(TASK) From the entries below, retype only the lines from the one with "A: The c-axis Drude plasma frequency is 2.496" through the one with "Q: What does DFT (r2SCAN) give for Cu2", exactly as written.

================

Computed values

In2Ga2PAsSb2 (Amm2) was studied in r2SCAN, where its E_form equals -0.3 eV per atom. MgSnSi2O6 (R-3) (R3 order with 25% unlike pairs) was studied in rev-vdW-DF2, where its E_form equals -2.6 eV per atom. LaSb2O4Cl (P4/mmm) was studied in r2SCAN, where its E_form equals -2.2 eV per atom. C6H12N4O8Ge (P-1) was studied in HSE06+D3(BJ) (remark: doubtful: the cell isn't fully relaxed), where its E_form equals -0.3 eV per atom. Within r2SCAN, WMo4Ge3 (I4/mcm) is found to have an E_form of -0.1 eV per atom. Mo2C (molybdenum hemicarbide) (I4/mcm) was studied in RPA@r2SCAN, where its E_form equals 0.2 eV per atom. Experimentally, Mo2C (phase not stated) has a formation enthalpy of -11 kcal/mol (298 K, combustion calorimetry). Within rMS-RPBEl, Bi3TiAl2O9 (P-3m1) (remark: doubtful: it includes the strain energy of another functional's geometry) is found to have an E_form of -1.8 eV per atom. Within SevenNet-l3i5 (machine-learned potential), Co7Au2 (P-31m) is found to have an E_form of 0.2 eV per atom. Within RPA@r2SCAN, MgY2Ag (P4/mmm) is found to have an E_form of -0.2 eV per atom. Within HSE06+D3(BJ), C22H2F10O2Se3 (P-1) (remark: doubtful: the cell isn't fully relaxed) is found to have an E_form of -0.4 eV per atom. Cs2KPb2Cl8 (P-1) was studied in r2SCAN, where its E_form equals -1.6 eV per atom. HfCr2In (P4/mmm) was studied in r2SCAN (remark: not the ground state), where its E_form equals 0.2 eV per atom. Cs2CuF4 (I4/mmm) was studied in HSE06 (remark: doubtful: it includes the strain energy of another functional's geometry), where its E_form equals -2.4 eV per atom. CsCl-type neptunium monotelluride was studied in MACE-MPA-0 (machine-learned potential), where its E_form equals -0.6 eV per atom. Ni6Al5Si (Cmmm) was studied in BLYP (remark: doubtful: it includes the strain energy of another functional's geometry), where its E_form equals -0.5 eV per atom. Within vdW-DF2, C4H6S4 (P2_1/c) is found to have an E_form of -0.1 eV per atom. Pd5AuBi (P4/mmm) was studied in WC (remark: doubtful: it includes the strain energy of another functional's geometry), where its E_form equals -0.1 eV per atom. Cu2SnAs2 (I-42d) was studied in HSE06 (remark: doubtful: it includes the strain energy of another functional's geometry), where its E_form equals 0.0 eV per atom. Cd7S2Se2Te3 (C2/m) was studied in PET-OMat-S (machine-learned potential), where its E_form equals -0.4 eV per atom. LiIn3P2Te2 (P-4m2) was studied in PBEsol, where its E_form equals -0.4 eV per atom. Within MACE-MPA-0 (machine-learned potential), NbVRh6 (P-6m2) is found to have an E_form of -0.4 eV per atom. Nb2Co3Al (P4/mmm) was studied in TM, where its E_form equals -0.2 eV per atom. Within HSE06, Sr2IrPt (R3m) (remark: doubtful: it includes the strain energy of another functional's geometry) is found to have an E_form of -0.5 eV per atom. Within SCAN+rVV10, Ni7Ge (Fm-3m) (remark: doubtful: it includes the strain energy of another functional's geometry) is found to have an E_form of -0.1 eV per atom. 2H-niobium disulphide was studied in PET-OMAD-S (machine-learned potential) (remark: doubtful: it includes the strain energy of another functional's geometry), where its E_form equals -1.1 eV per atom. Experimentally, NbS2 (phase not stated) has a formation enthalpy of -356 kJ/mol (298.15 K). Within HSE06, LaIrCoO6 (P312) (remark: doubtful: it includes the strain energy of another functional's geometry) is found to have an E_form of -1.6 eV per atom. Within r2SCAN, Ca2PbCl6 (P-31m) (remark: doubtful: it includes the strain energy of another functional's geometry) is found to have an E_form of -2.3 eV per atom. Sc4MoIr3 (I4/mmm) was studied in r2SCAN (remark: doubtful), where its E_form equals -0.7 eV per atom. AuZrP2 (P4/nmm) was studied in MS-B86bl, where its E_form equals -0.6 eV per atom. BaIrCu2 (R-3m) was studied in r2SCAN+rVV10, where its E_form equals -0.1 eV per atom. Within PET-OMat-S (machine-learned potential), Fe3Ru2Pt4Ni3 (P2/m) (remark: not the ground state) is found to have an E_form of -0.1 eV per atom. Within PET-OMat-S (machine-learned potential), CaFeRhP2 (C2) is found to have an E_form of -0.9 eV per atom.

Calculated properties

formula & symmetry & method & remark & result \\
\hline
triclinic Ta$_2$Zn$_4$O$_9$ & P$\bar{1}$, no. 2 & DFT-r2SCAN & - & stiffness matrix element C$_{11}$ 226 GPa; stiffness matrix element C$_{12}$ 104 GPa; stiffness matrix element C$_{13}$ 109 GPa; stiffness matrix element C$_{22}$ 202 GPa; stiffness matrix element C$_{23}$ 110 GPa; stiffness matrix element C$_{33}$ 202 GPa \\
orthorhombic Ga$_2$Sr$_2$O$_5$ & Pbca, no. 61 & DFT-r2SCAN & - & stiffness matrix element C$_{11}$ 117 GPa; stiffness matrix element C$_{12}$ 43.8 GPa; stiffness matrix element C$_{13}$ 73.2 GPa; stiffness matrix element C$_{22}$ 120 GPa; stiffness matrix element C$_{23}$ 58.9 GPa; stiffness matrix element C$_{33}$ 146 GPa \\
As & Cmce & r2SCAN+rVV10 & - & stiffness matrix element C$_{11}$ 130 GPa; stiffness matrix element C$_{12}$ 11.5 GPa; stiffness matrix element C$_{13}$ 41.0 GPa; stiffness matrix element C$_{22}$ 52.7 GPa; stiffness matrix element C$_{23}$ 3.9 GPa; stiffness matrix element C$_{33}$ 45.6 GPa \\
tetragonal IrCo$_3$La$_2$Si$_4$ & P$\bar{4}$m2, no. 115 & DFT-r2SCAN & - & stiffness matrix element C$_{11}$ 255 GPa; stiffness matrix element C$_{12}$ 77.6 GPa; stiffness matrix element C$_{13}$ 86.0 GPa; stiffness matrix element C$_{33}$ 150 GPa; stiffness matrix element C$_{44}$ 107 GPa; stiffness matrix element C$_{66}$ 105 GPa \\
tetragonal Rh$_5$MnNb$_4$ & P4/mmm, no. 123 & DFT-r2SCAN & - & stiffness matrix element C$_{11}$ 340 GPa; stiffness matrix element C$_{12}$ 119 GPa; stiffness matrix element C$_{13}$ 179 GPa; stiffness matrix element C$_{33}$ 334 GPa; stiffness matrix element C$_{44}$ 107 GPa; stiffness matrix element C$_{66}$ 39.0 GPa \\
monoclinic ordered Hg$_{0.5}$Cd$_{0.5}$S & P2$_1$/m, no. 11 & r2SCAN+rVV10 & elastically unstable & stiffness matrix element C$_{44}$ -12.3 GPa; stiffness matrix element C$_{55}$ 12.9 GPa; stiffness matrix element C$_{66}$ -6.3 GPa; stiffness matrix element C$_{15}$ 5.9 GPa; stiffness matrix element C$_{25}$ 5.2 GPa; stiffness matrix element C$_{35}$ 0.7 GPa \\
K2SbCl5 & P21/c & r2SCAN+rVV10 & - & stiffness matrix element C$_{11}$ 36.6 GPa; stiffness matrix element C$_{12}$ 9.9 GPa; stiffness matrix element C$_{13}$ 14.0 GPa; stiffness matrix element C$_{22}$ 26.7 GPa; stiffness matrix element C$_{23}$ 11.9 GPa; stiffness matrix element C$_{33}$ 34.6 GPa \\
tetragonal Zn$_4$Cu$_5$V & P4/mmm, no. 123 & DFT-r2SCAN & - & stiffness matrix element C$_{11}$ 173 GPa; stiffness matrix element C$_{12}$ 101 GPa; stiffness matrix element C$_{13}$ 130 GPa; stiffness matrix element C$_{33}$ 154 GPa; stiffness matrix element C$_{44}$ 109 GPa; stiffness matrix element C$_{66}$ 67.5 GPa \\
MgAg6Ga2 & C2/m & DFT-r2SCAN & - & stiffness matrix element C$_{44}$ 40.2 GPa; stiffness matrix element C$_{55}$ 16.2 GPa; stiffness matrix element C$_{66}$ 41.4 GPa; stiffness matrix element C$_{15}$ 18.3 GPa; stiffness matrix element C$_{25}$ -0.7 GPa; stiffness matrix element C$_{35}$ -13.5 GPa \\
SrAlSiN3 & P21 & DFT-r2SCAN & - & stiffness matrix element C$_{44}$ 94.6 GPa; stiffness matrix element C$_{55}$ 112 GPa; stiffness matrix element C$_{66}$ 98.2 GPa; stiffness matrix element C$_{15}$ -36.1 GPa; stiffness matrix element C$_{25}$ 27.7 GPa; stiffness matrix element C$_{35}$ 18.9 GPa \\
orthorhombic TaFeBa$_4$O$_8$ & Cmmm, no. 65 & r2SCAN+U & - & stiffness matrix element C$_{44}$ 43.4 GPa; stiffness matrix element C$_{55}$ 55.2 GPa; stiffness matrix element C$_{66}$ 43.4 GPa \\
orthorhombic PdTiSi & Pnma, no. 62 & DFT-r2SCAN & - & stiffness matrix element C$_{11}$ 269 GPa; stiffness matrix element C$_{12}$ 136 GPa; stiffness matrix element C$_{13}$ 106 GPa; stiffness matrix element C$_{22}$ 262 GPa; stiffness matrix element C$_{23}$ 134 GPa; stiffness matrix element C$_{33}$ 332 GPa \\
Rh3PtGe2 & Pmc21 & DFT-r2SCAN & - & stiffness matrix element C$_{11}$ 315 GPa; stiffness matrix element C$_{12}$ 192 GPa; stiffness matrix element C$_{13}$ 178 GPa; stiffness matrix element C$_{22}$ 312 GPa; stiffness matrix element C$_{23}$ 187 GPa; stiffness matrix element C$_{33}$ 237 GPa \\
TiPtZn2 & F-43m & DFT-r2SCAN & - & stiffness matrix element C$_{11}$ 168 GPa; stiffness matrix element C$_{12}$ 159 GPa; stiffness matrix element C$_{44}$ 90.0 GPa \\
Y6Ge2Te3S & C2/m & r2SCAN+rVV10 & - & stiffness matrix element C$_{46}$ -9.1 GPa \\
Dy2NiMnO6 & P21/c & r2SCAN+U & - & stiffness matrix element C$_{11}$ 300 GPa; stiffness matrix element C$_{12}$ 156 GPa; stiffness matrix element C$_{13}$ 127 GPa; stiffness matrix element C$_{22}$ 307 GPa; stiffness matrix element C$_{23}$ 143 GPa; stiffness matrix element C$_{33}$ 322 GPa \\
NiAsP & Pmn21 & DFT-r2SCAN & - & stiffness matrix element C$_{11}$ 219 GPa; stiffness matrix element C$_{12}$ 134 GPa; stiffness matrix element C$_{13}$ 53.3 GPa; stiffness matrix element C$_{22}$ 196 GPa; stiffness matrix element C$_{23}$ 66.2 GPa; stiffness matrix element C$_{33}$ 321 GPa \\
monoclinic AuRh$_2$Mg$_8$ & C2/m, no. 12 & DFT-r2SCAN & - & stiffness matrix element C$_{44}$ 38.8 GPa; stiffness matrix element C$_{55}$ 12.5 GPa; stiffness matrix element C$_{66}$ 47.4 GPa; stiffness matrix element C$_{15}$ -16.7 GPa; stiffness matrix element C$_{25}$ 3.3 GPa; stiffness matrix element C$_{35}$ 3.0 GPa \\
tetragonal ZnAuPt$_4$ & P4/mmm, no. 123 & DFT-r2SCAN & - & stiffness matrix element C$_{11}$ 359 GPa; stiffness matrix element C$_{12}$ 136 GPa; stiffness matrix element C$_{13}$ 189 GPa; stiffness matrix element C$_{33}$ 270 GPa; stiffness matrix element C$_{44}$ 59.4 GPa; stiffness matrix element C$_{66}$ 38.0 GPa \\
triclinic Sc$_6$NiBr$_{10}$ & P$\bar{1}$, no. 2 & r2SCAN+rVV10 & - & stiffness matrix element C$_{11}$ 69.0 GPa; stiffness matrix element C$_{12}$ 13.7 GPa; stiffness matrix element C$_{13}$ 13.2 GPa; stiffness matrix element C$_{22}$ 66.1 GPa; stiffness matrix element C$_{23}$ 13.6 GPa; stiffness matrix element C$_{33}$ 58.9 GPa \\
monoclinic C$_8$H$_{22}$Br$_2$Si$_3$ & C2/c, no. 15 & r2SCAN+rVV10 & - & stiffness matrix element C$_{11}$ 17.3 GPa; stiffness matrix element C$_{12}$ 4.8 GPa; stiffness matrix element C$_{13}$ 4.7 GPa; stiffness matrix element C$_{22}$ 17.2 GPa; stiffness matrix element C$_{23}$ 5.4 GPa; stiffness matrix element C$_{33}$ 14.4 GPa \\
orthorhombic Co$_4$Zr$_3$Ge$_2$Si$_2$ & Immm, no. 71 & DFT-r2SCAN & - & stiffness matrix element C$_{11}$ 275 GPa; stiffness matrix element C$_{12}$ 120 GPa; stiffness matrix element C$_{13}$ 75.8 GPa; stiffness matrix element C$_{22}$ 282 GPa; stiffness matrix element C$_{23}$ 90.1 GPa; stiffness matrix element C$_{33}$ 330 GPa \\
tetragonal Ni$_2$Mn$_3$ & P4/mmm, no. 123 & DFT-r2SCAN & - & stiffness matrix element C$_{11}$ 209 GPa; stiffness matrix element C$_{12}$ 85.9 GPa; stiffness matrix element C$_{13}$ 95.7 GPa; stiffness matrix element C$_{33}$ 175 GPa; stiffness matrix element C$_{44}$ 116 GPa; stiffness matrix element C$_{66}$ 103 GPa \\
trigonal Y$_3$Sb$_2$S & P$\bar{3}$m1, no. 164 & r2SCAN+rVV10 & - & stiffness matrix element C$_{11}$ 129 GPa; stiffness matrix element C$_{12}$ 37.0 GPa; stiffness matrix element C$_{13}$ 54.1 GPa; stiffness matrix element C$_{33}$ 118 GPa; stiffness matrix element C$_{44}$ 65.4 GPa; stiffness matrix element C$_{14}$ 19.7 GPa \\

Calculated properties

AlAs2B6P5 in Cm, monoclinic, neutral arsenic vacancy (next to 1 B), supercell size: 42 atoms
functional: GFN1-xTB (tight binding)
remark: doubtful: the average over energy may be far from the value at the Fermi level itself, and can even change the other way
electronic density of states near the Fermi level (within about 0.4 eV): 0.073 states/eV per atom

Ta4Nb4AsP7 in Cm, neutral Nb vacancy (site 4 of 4), 32-atom cell
functional: DFT-HSE06
electronic density of states near the Fermi level (within about 0.4 eV): 0.276 states/eV per atom

Ni3O4 in Cmmm, orthorhombic
functional: TASK
remark: not the ground state; doubtful
electronic density of states near the Fermi level (within about 0.4 eV): 0.830 states/eV per atom

Mn4NbTi in P-3m1, trigonal
functional: LAK
remark: doubtful: the cells may be in different spin or electronic states, so their differences needn't come from the stated change
electronic density of states near the Fermi level (within about 0.4 eV): 1.278 states/eV per atom

TiCrN in P4/nmm, neutral Cr vacancy, 24-atom cell
functional: r2SCAN-L
remark: doubtful
electronic density of states near the Fermi level (within about 0.4 eV): 0.480 states/eV per atom
degree of spin polarisation around EF: -3.01 %
total magnetic moment per cell: 2.045 μ_B
maximum spin magnetic moment on a single atom: 1.742 μ_B

ordered Ba0.75Sr0.25Mg in P4/mmm, tetragonal, neutral barium-on-magnesium antisite (14-fold site), supercell size: 32 atoms
functional: DFT-PBEsol
electronic density of states near the Fermi level (within about 0.4 eV): 0.996 states/eV per atom

Al2Sc in Cmmm, orthorhombic, neutral aluminum vacancy, supercell size: 72 atoms
functional: DFT-r2SCAN
electronic density of states near the Fermi level (within about 0.4 eV): 0.395 states/eV per atom

In4MgSe8Sn in R3m, rhombohedral, neutral tin-on-selenium antisite (next to 3 In and 1 Mg), supercell size: 28 atoms
functional: r2SCAN+SOC
electronic density of states near the Fermi level (within about 0.4 eV): 0.261 states/eV per atom

1T-NbS2 in P-3m1
functional: TM
electronic density of states near the Fermi level (within about 0.4 eV): 0.541 states/eV per atom

Ag5Cu2 in R-3m, rhombohedral, silver-site indium (site 1 of 3), 1/20 substitution
functional: DFT-PBEsol
remark: doubtful
electronic density of states near the Fermi level (within about 0.4 eV): 0.258 states/eV per atom

orthorhombic B2Ru, boron-site gallium, Ga doping level: 12.5%
functional: revTPSS
electronic density of states near the Fermi level (within about 0.4 eV): 0.268 states/eV per atom

SrMg2Rh2 in P4/mbm, neutral Sr vacancy, 30-atom cell
functional: DFT-PBEsol
electronic density of states near the Fermi level (within about 0.4 eV): 0.728 states/eV per atom

Ge5NbSi3Ti3 in P2, monoclinic
functional: DFT-r2SCAN
electronic density of states near the Fermi level (within about 0.4 eV): 0.294 states/eV per atom

Co3TaTi2 in P4/mmm, tetragonal, titanium-site niobium, 1/8 substitution
functional: HSEsol
electronic density of states near the Fermi level (within about 0.4 eV): 0.728 states/eV per atom

Cr3N7Ti4 in I4mm, tetragonal, titanium-site lead (site 2 of 4), Pb doping level: 12.5%
functional: DFT-r2SCAN
remark: not the ground state
electronic density of states near the Fermi level (within about 0.4 eV): 0.299 states/eV per atom
degree of spin polarisation around EF: 7.90 %
total magnetic moment per cell: 16.46 μ_B
maximum spin magnetic moment on a single atom: 2.789 μ_B

LaNi6Si4 in P-6m2, hexagonal, silicon-site bismuth (9-fold site), 1/12 substitution
functional: DFT-PBEsol
electronic density of states near the Fermi level (within about 0.4 eV): 0.582 states/eV per atom

S7SeTaW3 in Pm, monoclinic, neutral selenium-on-sulfur antisite (site 2 of 7), supercell size: 24 atoms
functional: rVV10
electronic density of states near the Fermi level (within about 0.4 eV): 0.303 states/eV per atom

AuBa2Sb in P4/mmm, tetragonal, neutral interstitial antimony, supercell size: 32 atoms
functional: optB88-vdW
electronic density of states near the Fermi level (within about 0.4 eV): 0.431 states/eV per atom

CuRh3 in C2/m, monoclinic, neutral rhodium vacancy (site 2 of 3), supercell size: 32 atoms
functional: HSE12s
electronic density of states near the Fermi level (within about 0.4 eV): 0.776 states/eV per atom

Sc4Pt3Ag in R-3m, Ti substituting for Sc (8-fold site), 1 in 16
functional: HISS
electronic density of states near the Fermi level (within about 0.4 eV): 0.453 states/eV per atom

Ag3ScZn2 in P63/mmc, hexagonal
functional: optB88-vdW
electronic density of states near the Fermi level (within about 0.4 eV): 0.524 states/eV per atom

Cu2Ti in Fd-3m, cubic, copper-site manganese, 1/16 substitution
functional: DFT-HSE06
electronic density of states near the Fermi level (within about 0.4 eV): 0.454 states/eV per atom
degree of spin polarisation around EF: -2.66 %
maximum spin magnetic moment on a single atom: 4.283 μ_B

Al5CuHf in P4/mmm, tetragonal, copper-site zinc, 1/4 substitution
functional: HSEsol
electronic density of states near the Fermi level (within about 0.4 eV): 0.349 states/eV per atom

Ba2Pd4Sn3Sr in P-4m2, tetragonal
functional: r2SCAN+D3(BJ)-ATM
electronic density of states near the Fermi level (within about 0.4 eV): 0.579 states/eV per atom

Task: estimate the r2SCAN+rVV10 result for WPtAu (space group I4mm) (on the lattice of WPtNi) (remark: doubtful).
Answer: c-axis Drude plasma frequency 5.560 eV

Q: What does DFT (r2SCAN) give for Al3 Co1 Ta2 (space group R-3m) (under 7.5 GPa) (remark: doubtful)?
A: The c-axis Drude plasma frequency is 3.711 eV.

Task: estimate the DFT (PBEsol) result for Al2 Cu1 Rh1 (space group P4/mmm).
Answer: c-axis Drude plasma frequency 5.282 eV, mean ρ_0 × λ over crystal directions 9.554 10⁻¹⁶ Ω m², product of resistivity and electron mean free path in the ab plane 8.323 10⁻¹⁶ Ω m², c-axis resistivity–mean free path product 13.57 10⁻¹⁶ Ω m², isotropic Poisson ratio (VRH) 0.339 and polycrystalline longitudinal sound velocity 6.025 km s⁻¹

Q: What does DFT (PBEsol) give for Cd1 Mo1 Ti2 (space group P4/mmm) (lattice parameters set to MgTi2Mo values) (remark: doubtful)?
A: The c-axis Drude plasma frequency is 4.087 eV.

Q: What does DFT (r2SCAN) give for Co1 O2 Pt1 (space group R-3m) (remark: doubtful: two programs disagree under PBEsol)?
A: The c-axis Drude plasma frequency is 0.121 eV and the c-axis resistivity–mean free path product is 35100 10⁻¹⁶ Ω m².

Q: What does DFT (PBEsol) give for Zr2ZnAl (space group I4/mmm) (remark: doubtful)?
A: The c-axis Drude plasma frequency is 3.193 eV.

Task: estimate the DFT (PBEsol) result for Ti3Zn2Ge (space group P4/mmm).
Answer: c-axis Drude plasma frequency 2.664 eV, mean ρ_0 × λ over crystal directions 9.743 10⁻¹⁶ Ω m², product of resistivity and electron mean free path in the ab plane 7.412 10⁻¹⁶ Ω m², c-axis resistivity–mean free path product 26.27 10⁻¹⁶ Ω m², isotropic Poisson ratio (VRH) 0.332 and polycrystalline longitudinal sound velocity 5.408 km s⁻¹

Task: estimate the DFT (r2SCAN) result for Pd1 Sr1 Zn2 (space group R3m) (remark: doubtful).
Answer: c-axis Drude plasma frequency 3.390 eV and c-axis resistivity–mean free path product 25.67 10⁻¹⁶ Ω m²

Task: estimate the DFT (r2SCAN) result for Ag1 Si1 Zr2 (space group P4/mmm) (lattice parameters set to Zr2AgAl values) (remark: doubtful).
Answer: c-axis Drude plasma frequency 2.780 eV

Q: What does DFT (r2SCAN) give for NbTiZnIn (space group P4mm) (on the lattice of HfTiZnIn) (remark: doubtful)?
A: The c-axis Drude plasma frequency is 1.641 eV.

Q: What does DFT (PBEsol) give for Pt1 Ru1 W1 (space group P4/nmm) (lattice parameters set to WPtCu values) (remark: doubtful)?
A: The c-axis Drude plasma frequency is 2.718 eV.

Q: What does TM give for B1 Ga1 N1 Sb1 (space group P3m1) ((0001) in-plane biaxial strain of +3.6%) (remark: doubtful)?
A: The c-axis Drude plasma frequency is 1.738 eV and the c-axis resistivity–mean free path product is 88.78 10⁻¹⁶ Ω m².

Q: What does DFT (r2SCAN) give for Cu1 Hf1 Sc1 (space group P4/nmm) (remark: doubtful)?
A: The c-axis Drude plasma frequency is 2.924 eV.

Q: What does DFT (r2SCAN) give for Cu5 W1 (space group P-62m) (lattice parameters set to WRu5 values) (remark: doubtful)?
A: The c-axis Drude plasma frequency is 2.906 eV.

Q: What does DFT (PBEsol) give for Mo2 Rh1 Ti2 (space group I4/mmm) (remark: doubtful)?
A: The c-axis Drude plasma frequency is 2.496 eV and the c-axis resistivity–mean free path product is 48.48 10⁻¹⁶ Ω m².

Task: estimate the DFT (PBEsol) result for In2 Ni1 Sc3 (space group P4/mmm).
Answer: c-axis Drude plasma frequency 3.820 eV, mean ρ_0 × λ over crystal directions 14.31 10⁻¹⁶ Ω m², product of resistivity and electron mean free path in the ab plane 13.68 10⁻¹⁶ Ω m², c-axis resistivity–mean free path product 15.77 10⁻¹⁶ Ω m², isotropic Poisson ratio (VRH) 0.278 and polycrystalline longitudinal sound velocity 4.906 km s⁻¹

Q: What does DFT (r2SCAN) give for Cu2 Mg1 Ti1 (space group P4/mmm)?
A: The c-axis Drude plasma frequency is 4.817 eV, the mean ρ_0 × λ over crystal directions is 11.99 10⁻¹⁶ Ω m², the product of resistivity and electron mean free path in the ab plane is 11.94 10⁻¹⁶ Ω m² and the c-axis resistivity–mean free path product is 12.09 10⁻¹⁶ Ω m².

Task: estimate the DFT (PBEsol) result for Ba2NiCuAs2 (space group P-6m2) (remark: doubtful).
Answer: c-axis Drude plasma frequency 0.377 eV

Task: estimate the DFT (PBEsol) result for Cu1 Pt1 Ti1 Zn1 (space group I-4m2).
Answer: c-axis Drude plasma frequency 3.924 eV, product of resistivity and electron mean free path in the ab plane 10.84 10⁻¹⁶ Ω m² and c-axis resistivity–mean free path product 10.76 10⁻¹⁶ Ω m²

Task: estimate the DFT (PBEsol) result for Ba1 Ga2 La1 Pd2 (space group P-3m1) (remark: doubtful).
Answer: c-axis Drude plasma frequency 2.554 eV

Task: estimate the DFT (PBEsol) result for Au3 Nb1 W2 (space group P4/mmm) (lattice parameters set to NbW2Ir3 values) (remark: doubtful).
Answer: c-axis Drude plasma frequency 5.183 eV and c-axis resistivity–mean free path product 13.20 10⁻¹⁶ Ω m²

Task: estimate the DFT (PBEsol) result for Ba1 Ga2 Pd2 Sc1 (space group P-3m1) (remark: doubtful).
Answer: c-axis Drude plasma frequency 2.850 eV

Task: estimate the DFT (r2SCAN) result for Ga3 Lu1 Zn1 (space group I4mm) (lattice parameters set to LaZnGa3 values) (remark: doubtful).
Answer: c-axis Drude plasma frequency 3.743 eV

Task: estimate the DFT (PBEsol) result for Ba1 Ga1 Rh2 (space group R-3m) (remark: doubtful).
Answer: c-axis Drude plasma frequency 1.812 eV

Q: What does DFT (PBEsol) give for Ba1 Ca1 Mo2 N2 (space group P-4m2) (remark: doubtful: two programs disagree under PBEsol)?
A: The c-axis Drude plasma frequency is 2.295 eV and the c-axis resistivity–mean free path product is 55.78 10⁻¹⁶ Ω m².

Q: What does DFT (r2SCAN) give for Mg1 Ni2 P2 Y1 (space group P-3m1) (remark: doubtful: two programs disagree under PBEsol)?
A: The c-axis Drude plasma frequency is 1.681 eV and the c-axis resistivity–mean free path product is 68.62 10⁻¹⁶ Ω m².

Task: estimate the DFT (PBEsol) result for S1 Te1 Y2 (space group R-3m) (remark: doubtful).
Answer: c-axis Drude plasma frequency 1.356 eV and c-axis resistivity–mean free path product 92.57 10⁻¹⁶ Ω m²

Q: What does DFT (r2SCAN) give for Al1 Au2 Sr1 (space group R-3m) (remark: doubtful)?
A: The c-axis Drude plasma frequency is 2.492 eV and the c-axis resistivity–mean free path product is 57.89 10⁻¹⁶ Ω m².

Task: estimate the DFT (r2SCAN) result for Ba1 Cu1 Zn1 (space group P-6m2) (lattice parameters set to BaAuCu values) (remark: doubtful).
Answer: c-axis Drude plasma frequency 4.248 eV

Q: What does DFT (PBEsol) give for Au1 Ge3 Sr1 (space group I4mm) (lattice parameters set to SrAuSn3 values) (remark: doubtful)?
A: The c-axis Drude plasma frequency is 1.950 eV.

Task: estimate the DFT (PBEsol) result for Zn1 Zr1 (space group P4/nmm) (remark: doubtful).
Answer: c-axis Drude plasma frequency 3.559 eV

Task: estimate the DFT (PBEsol) result for Al1 Au3 Zr2 (space group P4/mmm) (lattice parameters set to MgZr2Au3 values) (remark: doubtful).
Answer: c-axis Drude plasma frequency 4.871 eV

================

(COMPLETED EXERCISE)
A: The c-axis Drude plasma frequency is 2.496 eV and the c-axis resistivity–mean free path product is 48.48 10⁻¹⁶ Ω m².

Task: estimate the DFT (PBEsol) result for In2 Ni1 Sc3 (space group P4/mmm).
Answer: c-axis Drude plasma frequency 3.820 eV, mean ρ_0 × λ over crystal directions 14.31 10⁻¹⁶ Ω m², product of resistivity and electron mean free path in the ab plane 13.68 10⁻¹⁶ Ω m², c-axis resistivity–mean free path product 15.77 10⁻¹⁶ Ω m², isotropic Poisson ratio (VRH) 0.278 and polycrystalline longitudinal sound velocity 4.906 km s⁻¹

Q: What does DFT (r2SCAN) give for Cu2 Mg1 Ti1 (space group P4/mmm)?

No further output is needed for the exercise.